• _AIM OF THE EXERCISE_: Would you please output only the lines from the one containing "A: The VBM of PbI2" through the end of the entries below, exactly as written?

• _GIVEN RECORDS_:

Estimates from a network trained on simulations (not first-principles results).

Q: What does ML-r²SCAN+rVV10 with HSE06 band edges give for the GaP (110)/SrMg2As2 (10-11) interface?
A: The VBM of GaP relative to SrMg2As2 is -0.46 eV.

Task: estimate the ML-r²SCAN+rVV10 with HSE06 band edges result for the Sn2S3 (001)/BaO (100) interface.
Answer: VBM of Sn2S3 relative to BaO -0.01 eV

Task: estimate the ML-r²SCAN+rVV10 with HSE06 band edges result for the CdTe (100)/SiC2N4 (100) interface.
Answer: VBM of CdTe relative to SiC2N4 1.51 eV

Q: What does ML-r²SCAN+rVV10 with HSE06 band edges give for I-42d ZnSiAs2(110) on F-43m AlP(110)?
A: The VBM of ZnSiAs2 relative to AlP is 1.04 eV.

Q: What does ML-r²SCAN+rVV10 with HSE06 band edges give for the Ba2HfS4 (001)/IrF3 (10-14) interface, fit 2?
A: The VBM of Ba2HfS4 relative to IrF3 is -0.43 eV.

Task: estimate the ML-r²SCAN+rVV10 with HSE06 band edges result for the Zn2SnO4 (001) [spinel (100)]/ErAuSn (100) interface (remark: 4f levels left out).
Answer: VBM of Zn2SnO4 relative to ErAuSn -3.03 eV

Task: estimate the ML-r²SCAN+rVV10 with HSE06 band edges result for the CuRhO2 (01-12)/CaF2 (111) interface.
Answer: VBM of CuRhO2 relative to CaF2 4.40 eV

Q: What does ML-r²SCAN+rVV10 with HSE06 band edges give for the RbSmO2 (10-14)/ZnGa2Se4 (001) interface (remark: 4f levels left out)?
A: The VBM of RbSmO2 relative to ZnGa2Se4 is -1.47 eV.

Q: What does ML-r²SCAN+rVV10 with HSE06 band edges give for the GaGeTe (0001)/AgInO2 (01-12) interface, fit 2?
A: The VBM of GaGeTe relative to AgInO2 is 1.17 eV.

Q: What does ML-r²SCAN+rVV10 with HSE06 band edges give for the PbI2 (0001) [4H polytype]/LiNbO3 (11-20) interface?
A: The VBM of PbI2 relative to LiNbO3 is 2.08 eV.

Q: What does ML-r²SCAN+rVV10 with HSE06 band edges give for the RbDyO2 (0001)/Ba2ZnN2 (101) interface, fit 3 (remark: 4f levels left out)?
A: The VBM of RbDyO2 relative to Ba2ZnN2 is -1.44 eV.

Task: estimate the ML-r²SCAN+rVV10 with HSE06 band edges result for the cubic LaAlO3 (100)/Cu2CdSnS4 (001) interface.
Answer: VBM of LaAlO3 relative to Cu2CdSnS4 -1.56 eV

• _SOLUTION_:
A: The VBM of PbI2 relative to LiNbO3 is 2.08 eV.

Q: What does ML-r²SCAN+rVV10 with HSE06 band edges give for the RbDyO2 (0001)/Ba2ZnN2 (101) interface, fit 3 (remark: 4f levels left out)?
A: The VBM of RbDyO2 relative to Ba2ZnN2 is -1.44 eV.

Task: estimate the ML-r²SCAN+rVV10 with HSE06 band edges result for the cubic LaAlO3 (100)/Cu2CdSnS4 (001) interface.
Answer: VBM of LaAlO3 relative to Cu2CdSnS4 -1.56 eV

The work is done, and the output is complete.